• _PROBLEM_
Among the entries below, find the line with "YAu4Ag2 in I4/mmm, tetragonal", then quote it and each following line up to and including the line with "HfTaSnSe6 in Cm, monoclinic", and nothing else.

DATA SUPPLIED Block Start

LiThRhSn in F-43m, cubic
functional: r²SCAN
density: 9.59 g/cm³
energy above competing phases: 50 meV/atom
cohesive energy: 4.80 eV/atom

perovskite potassium copper trifluoride in I4/mcm, tetragonal
functional: r²SCAN
density: 4.00 g/cm³
energy above competing phases: -32 meV/atom
cohesive energy: 3.87 eV/atom

LaScSe3 in Pnma, orthorhombic
functional: r²SCAN
density: 5.38 g/cm³
energy above competing phases: -10 meV/atom
cohesive energy: 5.29 eV/atom

NiOsAl2 in I4/mmm, tetragonal
functional: r²SCAN
density: 9.89 g/cm³
cohesive energy: 5.57 eV/atom
states at Fermi level: 0.35 per eV per atom

SbAsO4 in P21/m, monoclinic
functional: GGA-PBE
density: 4.30 g/cm³
energy above competing phases: -9 meV/atom
cohesive energy: 4.27 eV/atom

CaLaV2O6 in P21, monoclinic
functional: r²SCAN+U
density: 5.45 g/cm³
energy above competing phases: -6 meV/atom

PdPt2I6 in P-1, triclinic
functional: r²SCAN+rVV10
density: 7.17 g/cm³
energy above competing phases: 22 meV/atom
cohesive energy: 3.00 eV/atom

thallium arsenic selenide (Tl3AsSe3) in R3m, rhombohedral
functional: GGA-PBE
density: 5.83 g/cm³
energy above competing phases: 61 meV/atom
cohesive energy: 2.67 eV/atom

Calculated properties

TiTaMoAl in P4mm, tetragonal by PET-MAD-S 1.6 (machine-learned potential) → elastic constant C44 70.17 GPa, Poisson's ratio (Hill average) 0.304, longitudinal speed of sound in a polycrystal 5.234 km/s, transverse speed of sound in a polycrystal 2.777 km/s, elastic Debye temperature 363.9 K
Hf2Nb2WC5 in R3m, rhombohedral, Ge(C) defect (next to 6 Hf), site fraction 1/20 by r2SCAN meta-GGA → density of states within about 0.4 eV of the Fermi level 0.275 states/eV per atom
NiTe in R3m, rhombohedral by HSE12s+SOC → density of states within about 0.2 eV of the Fermi level 0.492 states/eV per atom, mean Fermi velocity 6.535 10⁵ m/s
KTcO3 in P21/m by HISS → computed smallest direct gap 3.455 eV, hole mass (harmonic mean over directions) 4.850 m_e
In3Al3N5P in Cm, monoclinic, Ge(Al) defect (site 2 of 3), site fraction 1/9 by BEEF-vdW (remark: doubtful) → net spin moment of the cell 0.333 μB, largest spin moment on one atom 0.093 μB
Cs5AuBr4 in I4/mmm, tetragonal, (110) surface, d_slab = 14.4 Å by HSE06 hybrid DFT → surface energy 0.08 J/m2
Hf2TiNi4Ge4 in Immm, orthorhombic by HSE06 hybrid DFT → density of states within about 0.4 eV of the Fermi level 0.264 states/eV per atom
Sc6Ga2O in Fm-3m, cubic, neutral N(i) defect, 36-atom host supercell by DFT (PBEsol) → density of states within about 0.4 eV of the Fermi level 0.849 states/eV per atom
Sc5Cu4Al in P4/mmm, tetragonal by BEEF-vdW → density of states within about 0.2 eV of the Fermi level 0.711 states/eV per atom
Ni2HfGe2 in P4/nmm, (100) surface, 5.6 Å film by SevenNet-0 (machine-learned potential) → surface energy 1.22 J/m2
monoclinic Ga2S3 in Cc, monoclinic, Sb(Ga) defect (site 1 of 2), site fraction 1/24 by HISS → computed widest gap near the Fermi level 2.953 eV, computed gap between filled and empty levels 2.953 eV; vs experiment: undoped Ga2S3 (α, monoclinic, Cc): optical gap = 3.44 eV
Co3Sn2Se2 in R-3m, rhombohedral, I(Se) defect, site fraction 1/8 by PBEsol+DMFT → largest lasting moment of a d shell in the paramagnet 0.434 μB, largest instantaneous moment of a d shell 1.416 μB
UN2 in Fm-3m, O substituting for N, 1 in 32 by r2SCAN meta-GGA → largest spin moment on one atom 0.098 μB
Co2AuCuSn4 in P-3m1, trigonal, (11-20) surface, d_slab = 10.1 Å by DFT (PBEsol) → work function 4.58 eV
Sr4Al2InPbBi8 in Pmm2, orthorhombic by MACE-MPA-0 (machine-learned potential) (remark: doubtful: the cell and its end members may not have kept one structure) → energy of mixing from Sr2AlInBi4 and Sr2AlPbBi4 in the Pmma structure -0.401 meV/atom
Ga2AlBAs4 in Cm, monoclinic, (010) surface, d_slab = 3.8 Å by HSE06 hybrid DFT → ionization energy 5.84 eV
YAu4Ag2 in I4/mmm, tetragonal by DFT (PBEsol) → density of states within about 0.4 eV of the Fermi level 0.470 states/eV per atom
CrTi2ZrN4 in R3m, (11-20) surface, 7.6 Å film by DFT (PBEsol) → net magnetic moment 0.29 μB/atom
Mn2Ge in P63/mmc, (10-10) surface, 14.2 Å film by HSE06 hybrid DFT (remark: doubtful) → work function 4.14 eV
HfTaSnSe6 in Cm, monoclinic by HSE06+D3(BJ) (remark: doubtful: it includes the strain energy of another functional's geometry) → formation energy -0.90 eV/atom
Ca2VIr3 in P63/mmc, Mo substituting for V, 1 in 6 by r2SCAN meta-GGA → substitution energy 0.53 eV
PbBi2S4 in R-3m, rhombohedral, neutral Bi(i) defect, vs. pure elements, 28 atoms/cell by optB86b-vdW (remark: doubtful: it includes the strain energy of another functional's geometry) → formation energy 2.33 eV
BaRu2O8 in C2/m, monoclinic by DFT (PBEsol) → volume 16.2 Å³/atom
GaSiO3 in P-31m, trigonal, (11-20) surface, d_slab = 9.4 Å by r2SCAN meta-GGA → ionization energy 7.70 eV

Hf1 Pt1 Se2 Te2 (space group C2/m) | PET-MAD-S 1.6 (machine-learned potential) (remark: doubtful: it includes the strain energy of another functional's geometry) | ΔEf: -0.78 eV/atom
Al1 Ga1 In1 P3 (space group P3m1), keeping the InGaAlAs3 lattice | PBE0 | computed minimum vertical band gap: 1.982 eV
Bi4 S1 Sc5 (space group I4/mmm) | HSEsol | volume: 24.4 Å³ per atom
Ba2 Fe1 O6 Sr1 (space group I4/m) | r2SCAN meta-GGA | computed energy band gap: 0.00 eV
Au2 Ba4 C1 N1 Rh2 (space group I4/mmm) | MACE-MPA-0 (machine-learned potential) | ΔEf: -0.41 eV/atom
Zn2Cd2S2SeTe (space group Fmm2) | PBE0 | computed energy band gap: 2.40 eV
Na1 Se4 Ti1 (space group P21/c), (010) in-plane biaxial strain of +2% | DFT (PBEsol) (remark: without LO-TO splitting) | highest phonon wavenumber at q = 0 (without LO–TO splitting): 328 cm^-1
Hf2 S2 Se4 Sn1 (space group P3m1), at 1 gigapascals | HSE06+D3 | volume: 23.9 Å³ per atom
Ni1 Si1 Zr1 (space group P63mc) | DFT (PBEsol) | computed energy band gap: 0.00 eV
D019 Co3Pt (space group P63/mmc), magnetic configuration: parallel | PBEsol+SOC | DOS near EF (about ±0.2 eV): 0.770 states/eV per atom | maximum site-projected spin moment: 1.728 μB | largest absolute orbital contribution to an atom's magnetic moment: 0.076 μB
titanium nitride bromide (TiNBr) (space group R-3m), keeping the ZrNBr lattice | DFT-LDA | C11: 96.41 GPa | C12: 15.48 GPa | C33: -0.35 GPa | C44: 7.28 GPa
Hf1 O6 Ti1 Zr1 (space group P3m1) | r2SCAN meta-GGA | hole effective mass (harmonic mean over directions): 0.712 m0
Co1 Ge2 Mn3 V2 (space group R3m) | DFT (PBEsol) | bulk modulus K: 253 GPa
C14H10N4O4 (space group P-1), -2.4% uniaxial strain along [100], other dimensions held | DFT-LDA | electron effective mass: 3.32 m0
barium fluosilicate (BaSiF6) (space group Fm-3m) | HSE06+BSE | ground-state direct-exciton binding energy: 2.058 eV | RI at 589 nm (incl. excitons): 1.348
Br2 I1 K1 (space group R-3m) | DFT (PBEsol) (remark: without LO-TO splitting) | highest phonon wavenumber at q = 0 (without LO–TO splitting): 164 cm^-1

DATA SUPPLIED Block End

• _ANSWER SPACE_
YAu4Ag2 in I4/mmm, tetragonal by DFT (PBEsol) → density of states within about 0.4 eV of the Fermi level 0.470 states/eV per atom
CrTi2ZrN4 in R3m, (11-20) surface, 7.6 Å film by DFT (PBEsol) → net magnetic moment 0.29 μB/atom
Mn2Ge in P63/mmc, (10-10) surface, 14.2 Å film by HSE06 hybrid DFT (remark: doubtful) → work function 4.14 eV
HfTaSnSe6 in Cm, monoclinic by HSE06+D3(BJ) (remark: doubtful: it includes the strain energy of another functional's geometry) → formation energy -0.90 eV/atom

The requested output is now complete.